- BRIEF: Report each line from the data below that holds the word "results".

--- DATASET RECORDS ---

DFT results

## cubic spinel cadmium indium oxide, under an applied pressure of 12 GPa
DD-r2SCANH results
computed lowest direct band-gap energy E_dir: 3.659 eV

## CoFeTaTi (F4̄3m)
DFT (LDA) results
remark: without LO-TO splitting
highest-frequency Γ mode without LO–TO splitting: 257 cm-1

Simulation summary

Ruddlesden-Popper Ba2ZrO4 (I4/mmm), (100) facet, 6.3-Å-thick slab
functional: PBEsol
computed E_gap: 2.41 eV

---

- WRITTEN RESPONSE:
DFT results
DD-r2SCANH results
DFT (LDA) results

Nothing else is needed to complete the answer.